> **ASSIGNMENT**: You are asked to write out the entries exactly as they are given.
※ ※ ※
These calculated values have been blurred a little, so none is exact

| formula | system | method | remark | ε(+1/0) − E_V [eV] |
|---|---|---|---|---|
| monoclinic HfO2 | single Al atom replacing Hf immediately neighbouring La substituting for Hf | approximate HSE06 | the host may rearrange around Al_Hf–La_Hf(+1); a lower state of Al_Hf–La_Hf(+1) may be missing; the host may rearrange around Al_Hf–La_Hf(0) | 0.36 |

Surrogate-model predictions

Compound; Functional; Remark; Work of separation (WoS) [J m⁻²]
Zr3Si(100) on SrTiO3(100); surrogate r2SCAN+rVV10; this method failed a lab check: work of separation; 2.9
P21/c Pd7Se2(001) on Ibam Ti6Ge5(010); surrogate r2SCAN+rVV10; -; 3.6
HfC(100) on trigonal La2O3(0001); surrogate r2SCAN+rVV10; this method failed a lab check: work of separation; 1.4
Pnma Ni2Si(101) on P63/mcm Ti5Si3(10-11); surrogate r2SCAN+rVV10; -; 4.2
Ag(100) on AlGaAs2(112) [zincblende (110)]; surrogate r2SCAN+rVV10; this method failed a lab check: work of separation; 1.2
P63/mmc TiSe(10-10) on Pm-3m SrMg(100); surrogate r2SCAN+rVV10; -; 1.3
Fm-3m Pt(100) on F-43m BeTe(111)B; surrogate r2SCAN+rVV10; this method failed a lab check: work of separation; 2.4
WN(10-10) on NaErS2(0001); surrogate r2SCAN+rVV10; this method failed a lab check: work of separation; 0.4
NaInSe2(10-11) on Ac2O3(01-11); surrogate r2SCAN+rVV10; -; 1.1
ZrSi(001) on Al(100); surrogate r2SCAN+rVV10; -; 2.3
Estimated by a model fitted to DFT

## monoclinic Ni5Ge3 (110)/monoclinic TiS3 (101) stack
ML-estimated r²SCAN+rVV10 results
remark: this method failed a lab check: work of separation
work of separation W_sep: 1.29 J m⁻²

## cubic RbCaF3 (110)/cubic K2S (110) stack
ML-estimated r²SCAN+rVV10 results
work of separation W_sep: 0.5 J m⁻²

## orthorhombic CoGe2 (201)/orthorhombic FeP2 (001) stack
ML-estimated r²SCAN+rVV10 results
remark: this method failed a lab check: work of separation
work of separation W_sep: 2.68 J m⁻²

## tetragonal MoSi2 (110)/orthorhombic NbB (010) stack
ML-estimated r²SCAN+rVV10 results
work of separation W_sep: 4.59 J m⁻²

## cubic K3OI (110)/cubic PbS (111) stack
ML-estimated r²SCAN+rVV10 results
work of separation W_sep: 0.94 J m⁻²

## cubic Na (100)/tetragonal NbP (001) stack
ML-estimated r²SCAN+rVV10 results
work of separation W_sep: 1.29 J m⁻²

## I4/mmm Gd2BiO2(001) on P6/mmm YGa2(10-11)
ML-estimated r²SCAN+rVV10 results
work of separation W_sep: 1.9 J m⁻²

## tetragonal TiAl3 (101)/tetragonal AgGaTe2 (110) stack
ML-estimated r²SCAN+rVV10 results
remark: this method failed a lab check: work of separation
work of separation W_sep: 1.87 J m⁻²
Approximate values: calculated results with some random noise added.

In the case of N on S's site next to Se on S's site in 2H-MoS2 (P63/mmc), the binding energy (positive if they attract) (between neutral defects) from approximate HSE06 is about 0.29 eV.
For a Sc dopant on a Hf site adjacent to a N dopant on an O site (Sc_Hf–N_O) in m-hafnium(IV) oxide, we find the approximate HSE06 binding energy (positive if they attract) (between neutral defects) to be 1.2 eV.
In approximate HSE06, the binding energy (positive if they attract) (between neutral defects) associated with a Sr dopant on a La site adjacent to a F dopant on an O site (Sr_La–F_O) in A-lanthanum sesquioxide (remark: a level of F_O(0) may be missing) is about 5.0 eV.
Evaluating the binding energy (positive if they attract) (between neutral defects) for a vacant O site adjacent to a F dopant on an O site (Va_O–F_O) in tetragonal strontium titanium trioxide (#140) (remark: sensitive to the host's soft mode; the perfect host can distort, which the reference lacks) with approximate HSE06 gives -0.44 eV.
We report the approximate HSE06 binding energy (positive if they attract) (between neutral defects) for a Cl dopant on an O site adjacent to an Al dopant on a Zr site (Cl_O–Al_Zr) in baddeleyite (zirconium(IV) oxide) as about 5.6 eV.
For a vacant N site adjacent to a B dopant on a Ga site (Va_N–B_Ga) in gallium mononitride, we find the approximate HSE06 binding energy (positive if they attract) (between neutral defects) to be 0.55 eV.
System: a P dopant on a Te site adjacent to a Cl dopant on a Te site (P_Te–Cl_Te) in cadmium(II) telluride; functional: approximate HSE06; binding energy (positive if they attract) (between neutral defects): 1.81 eV.
Surrogate-model predictions

We ran surrogate r2SCAN on vacancy-mediated Ba diffusion on the Nb sublattice in bcc Nb (space group Im-3m) and found that its migration barrier is 1.5 eV. We ran estimated HSE06 on vacancy-mediated Ni diffusion on the B sublattice in zinc-blende BAs (space group F-43m) (net charge 0) and found that its migration barrier is 3.56 eV. When vacancy-mediated Cu diffusion on the Ga sublattice in zinc-blende GaP (space group F-43m) (net charge -5) is calculated with surrogate r2SCAN, the migration barrier is 1.9 eV. When diffusion of interstitial Cr in anatase TiO2 (space group I4_1/amd) (doubly positive) is calculated with estimated HSE06, the migration barrier is 1.11 eV.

Estimated by a model fitted to DFT

Within ML-predicted HSE06, a complex of sulfur at an oxygen site and an extra, interstitial silicon atom in α-quartz SiO2 is found to have a complex binding energy, S_O(0) + Si_i(0) → S_O–Si_i(0) of 0.82 eV.
A single Nb atom replacing Mo paired with a single Ti atom replacing Mo at nearest-neighbour distance in molybdenite (MoS2) in P63/mmc was studied in estimated HSE06, where its association energy for Nb_Mo(-1) + Ti_Mo(-1) → Nb_Mo–Ti_Mo(-2) equals -0.49 eV.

Estimated by a model fitted to DFT

| crystal | method | remark | work of separation [J/m²] |
|---|---|---|---|
| TmTl(111) (Pm-3m)/Mo(110) (Im-3m) | ML-estimated r2SCAN+rVV10 | - | 3 |
| LaCu2(10-10) (P6/mmm)/RbSmO2(10-14) (R-3m) | ML-estimated r2SCAN+rVV10 | this method failed a lab check: work of separation | 1 |
| P21/m Nb2Se3(10-1) on Fd-3m Ge(110) | ML-estimated r2SCAN+rVV10 | this method failed a lab check: work of separation | 0.9 |
| Al(111) (Fm-3m)/UO3(110) (Pm-3m) | ML-estimated r2SCAN+rVV10 | this method failed a lab check: work of separation | 1.7 |
| Li2Se(111) (Fm-3m)/YOF(0001) (R-3m) | ML-estimated r2SCAN+rVV10 | - | 0.3 |
| P4/nmm BaHI(001) on Ia-3 In2O3(100) | ML-estimated r2SCAN+rVV10 | - | 0.6 |
| Ti3AlN(110) (Pm-3m)/InS(010) (Pnnm) | ML-estimated r2SCAN+rVV10 | this method failed a lab check: work of separation | 3.3 |
| YSi2(001) (I41/amd)/Ti8C5(01-12) (R-3m) | ML-estimated r2SCAN+rVV10 | - | 2.9 |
※ ※ ※
> **EXERCISE ANSWER**:
These calculated values have been blurred a little, so none is exact

| formula | system | method | remark | ε(+1/0) − E_V [eV] |
|---|---|---|---|---|
| monoclinic HfO2 | single Al atom replacing Hf immediately neighbouring La substituting for Hf | approximate HSE06 | the host may rearrange around Al_Hf–La_Hf(+1); a lower state of Al_Hf–La_Hf(+1) may be missing; the host may rearrange around Al_Hf–La_Hf(0) | 0.36 |

Surrogate-model predictions

Compound; Functional; Remark; Work of separation (WoS) [J m⁻²]
Zr3Si(100) on SrTiO3(100); surrogate r2SCAN+rVV10; this method failed a lab check: work of separation; 2.9
P21/c Pd7Se2(001) on Ibam Ti6Ge5(010); surrogate r2SCAN+rVV10; -; 3.6
HfC(100) on trigonal La2O3(0001); surrogate r2SCAN+rVV10; this method failed a lab check: work of separation; 1.4
Pnma Ni2Si(101) on P63/mcm Ti5Si3(10-11); surrogate r2SCAN+rVV10; -; 4.2
Ag(100) on AlGaAs2(112) [zincblende (110)]; surrogate r2SCAN+rVV10; this method failed a lab check: work of separation; 1.2
P63/mmc TiSe(10-10) on Pm-3m SrMg(100); surrogate r2SCAN+rVV10; -; 1.3
Fm-3m Pt(100) on F-43m BeTe(111)B; surrogate r2SCAN+rVV10; this method failed a lab check: work of separation; 2.4
WN(10-10) on NaErS2(0001); surrogate r2SCAN+rVV10; this method failed a lab check: work of separation; 0.4
NaInSe2(10-11) on Ac2O3(01-11); surrogate r2SCAN+rVV10; -; 1.1
ZrSi(001) on Al(100); surrogate r2SCAN+rVV10; -; 2.3
Estimated by a model fitted to DFT

## monoclinic Ni5Ge3 (110)/monoclinic TiS3 (101) stack
ML-estimated r²SCAN+rVV10 results
remark: this method failed a lab check: work of separation
work of separation W_sep: 1.29 J m⁻²

## cubic RbCaF3 (110)/cubic K2S (110) stack
ML-estimated r²SCAN+rVV10 results
work of separation W_sep: 0.5 J m⁻²

## orthorhombic CoGe2 (201)/orthorhombic FeP2 (001) stack
ML-estimated r²SCAN+rVV10 results
remark: this method failed a lab check: work of separation
work of separation W_sep: 2.68 J m⁻²

## tetragonal MoSi2 (110)/orthorhombic NbB (010) stack
ML-estimated r²SCAN+rVV10 results
work of separation W_sep: 4.59 J m⁻²

## cubic K3OI (110)/cubic PbS (111) stack
ML-estimated r²SCAN+rVV10 results
work of separation W_sep: 0.94 J m⁻²

## cubic Na (100)/tetragonal NbP (001) stack
ML-estimated r²SCAN+rVV10 results
work of separation W_sep: 1.29 J m⁻²

## I4/mmm Gd2BiO2(001) on P6/mmm YGa2(10-11)
ML-estimated r²SCAN+rVV10 results
work of separation W_sep: 1.9 J m⁻²

## tetragonal TiAl3 (101)/tetragonal AgGaTe2 (110) stack
ML-estimated r²SCAN+rVV10 results
remark: this method failed a lab check: work of separation
work of separation W_sep: 1.87 J m⁻²
Approximate values: calculated results with some random noise added.

In the case of N on S's site next to Se on S's site in 2H-MoS2 (P63/mmc), the binding energy (positive if they attract) (between neutral defects) from approximate HSE06 is about 0.29 eV.
For a Sc dopant on a Hf site adjacent to a N dopant on an O site (Sc_Hf–N_O) in m-hafnium(IV) oxide, we find the approximate HSE06 binding energy (positive if they attract) (between neutral defects) to be 1.2 eV.
In approximate HSE06, the binding energy (positive if they attract) (between neutral defects) associated with a Sr dopant on a La site adjacent to a F dopant on an O site (Sr_La–F_O) in A-lanthanum sesquioxide (remark: a level of F_O(0) may be missing) is about 5.0 eV.
Evaluating the binding energy (positive if they attract) (between neutral defects) for a vacant O site adjacent to a F dopant on an O site (Va_O–F_O) in tetragonal strontium titanium trioxide (#140) (remark: sensitive to the host's soft mode; the perfect host can distort, which the reference lacks) with approximate HSE06 gives -0.44 eV.
We report the approximate HSE06 binding energy (positive if they attract) (between neutral defects) for a Cl dopant on an O site adjacent to an Al dopant on a Zr site (Cl_O–Al_Zr) in baddeleyite (zirconium(IV) oxide) as about 5.6 eV.
For a vacant N site adjacent to a B dopant on a Ga site (Va_N–B_Ga) in gallium mononitride, we find the approximate HSE06 binding energy (positive if they attract) (between neutral defects) to be 0.55 eV.
System: a P dopant on a Te site adjacent to a Cl dopant on a Te site (P_Te–Cl_Te) in cadmium(II) telluride; functional: approximate HSE06; binding energy (positive if they attract) (between neutral defects): 1.81 eV.
Surrogate-model predictions

We ran surrogate r2SCAN on vacancy-mediated Ba diffusion on the Nb sublattice in bcc Nb (space group Im-3m) and found that its migration barrier is 1.5 eV. We ran estimated HSE06 on vacancy-mediated Ni diffusion on the B sublattice in zinc-blende BAs (space group F-43m) (net charge 0) and found that its migration barrier is 3.56 eV. When vacancy-mediated Cu diffusion on the Ga sublattice in zinc-blende GaP (space group F-43m) (net charge -5) is calculated with surrogate r2SCAN, the migration barrier is 1.9 eV. When diffusion of interstitial Cr in anatase TiO2 (space group I4_1/amd) (doubly positive) is calculated with estimated HSE06, the migration barrier is 1.11 eV.

Estimated by a model fitted to DFT

Within ML-predicted HSE06, a complex of sulfur at an oxygen site and an extra, interstitial silicon atom in α-quartz SiO2 is found to have a complex binding energy, S_O(0) + Si_i(0) → S_O–Si_i(0) of 0.82 eV.
A single Nb atom replacing Mo paired with a single Ti atom replacing Mo at nearest-neighbour distance in molybdenite (MoS2) in P63/mmc was studied in estimated HSE06, where its association energy for Nb_Mo(-1) + Ti_Mo(-1) → Nb_Mo–Ti_Mo(-2) equals -0.49 eV.

Estimated by a model fitted to DFT

| crystal | method | remark | work of separation [J/m²] |
|---|---|---|---|
| TmTl(111) (Pm-3m)/Mo(110) (Im-3m) | ML-estimated r2SCAN+rVV10 | - | 3 |
| LaCu2(10-10) (P6/mmm)/RbSmO2(10-14) (R-3m) | ML-estimated r2SCAN+rVV10 | this method failed a lab check: work of separation | 1 |
| P21/m Nb2Se3(10-1) on Fd-3m Ge(110) | ML-estimated r2SCAN+rVV10 | this method failed a lab check: work of separation | 0.9 |
| Al(111) (Fm-3m)/UO3(110) (Pm-3m) | ML-estimated r2SCAN+rVV10 | this method failed a lab check: work of separation | 1.7 |
| Li2Se(111) (Fm-3m)/YOF(0001) (R-3m) | ML-estimated r2SCAN+rVV10 | - | 0.3 |
| P4/nmm BaHI(001) on Ia-3 In2O3(100) | ML-estimated r2SCAN+rVV10 | - | 0.6 |
| Ti3AlN(110) (Pm-3m)/InS(010) (Pnnm) | ML-estimated r2SCAN+rVV10 | this method failed a lab check: work of separation | 3.3 |
| YSi2(001) (I41/amd)/Ti8C5(01-12) (R-3m) | ML-estimated r2SCAN+rVV10 | - | 2.9 |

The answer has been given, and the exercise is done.